Within the data below, tally the lines that contain "nearest" and state only the total.

──────────

Rough figures, taken from calculations and perturbed at random.

As for the CrSi–Cd2SeTe (110) interface (remark: this method failed a lab check: a barrier's change between two contacts on one III–V crystal; this method failed a lab check: a barrier's change between two nitrides or other such compounds on Si or Ge), the hole barrier with approximate r2SCAN with HSE06 band edges comes out at about 1.47 eV.
Approximate r2SCAN+rVV10 with HSE06 band edges | the 2D heterostructure PdSe2/MoSe2 (remark: this method failed a lab check: barrier for holes) | hole barrier from the lower sheet into the upper | about 0.1 eV
Evaluating the segregation energy (from the interior of GaAs) for H as an interstitial at the interface of Al0.25Ga0.75As on GaAs(001) (0.78×10¹⁴ per cm²) with approximate r2SCAN gives about -0.05 eV.
As for the Si0.75Ge0.25/Si(110) heterojunction with Sn on an interfacial Ge or Si site (1.19·10¹⁴ at./cm²) (remark: the alloy is an ordered stand-in), the shift of the band offsets (Si0.75Ge0.25 less Si) with approximate r2SCAN comes out at about 0.02 eV.
For vacancy-assisted diffusion of substitutional Nb on Ag sites in fcc Ag, the top of the highest hop in which the guest moves at the approximate r2SCAN level of theory is 1.18 eV.
Going by approximate HSE06 + SOC, the hole barrier from the first layer into the second for the interface of InAsP (P content 37.5%) with Hg0.0625Cd0.9375S0.3125Se0.6875 on InAs(110) should be 0.9 eV.

Rough figures, taken from calculations and perturbed at random

ferroelectric orthorhombic hafnium dioxide, nearest-neighbor C(O)–Sr(Hf) pair / approximate HSE06 / ε(3−/4−) − Ev 3.72 eV
alpha-aluminium oxide, nearest-neighbor Ga(Al)–Ga(Al) pair / approximate HSE06 / ε(+/0) − Ev 0.46 eV
4H-carborundum (P63mc), nearest-neighbor V(C)–V(C) pair / approximate HSE06 / ε(0/−) − Ev 2.14 eV
ordered Hf0.5Zr0.5O2 (Pc), C(O) defect, ordered alloy phase / approximate HSE06 / ε(2+/2−) − Ev 2.83 eV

Estimated by a model fitted to DFT

ML-estimated HSE06 gives the Sn_Si-H_i complex in beta-Si3N4 a binding energy of the pair in charge state +1 of 0.1 eV. estimated HSE06 gives the first-neighbour pair formed by substitutional Y on the Zr site and a single Cl interstitial in monoclinic ZrO2 (remark: shallow levels aren't counted) a depth of the 0/-1 level below the CBM of 2.63 eV. ML-HSE06 gives nitrogen at a silicon site beside boron in place of one germanium atom in SiGe, ordered as zinc blende (the real alloy is random) (remark: shallow levels aren't counted) a thermodynamic 0/-1 level above the valence band of 0.67 eV. ML-predicted HSE06 hybrid DFT predicts that a defect pair of a Mg-on-Sr substitution and an interstitial vanadium atom in tetragonal strontium titanium oxide (remark: shallow levels aren't counted) has a transition level above valence band (+2/+1) of 2.75 eV.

──────────

§ REPLY
3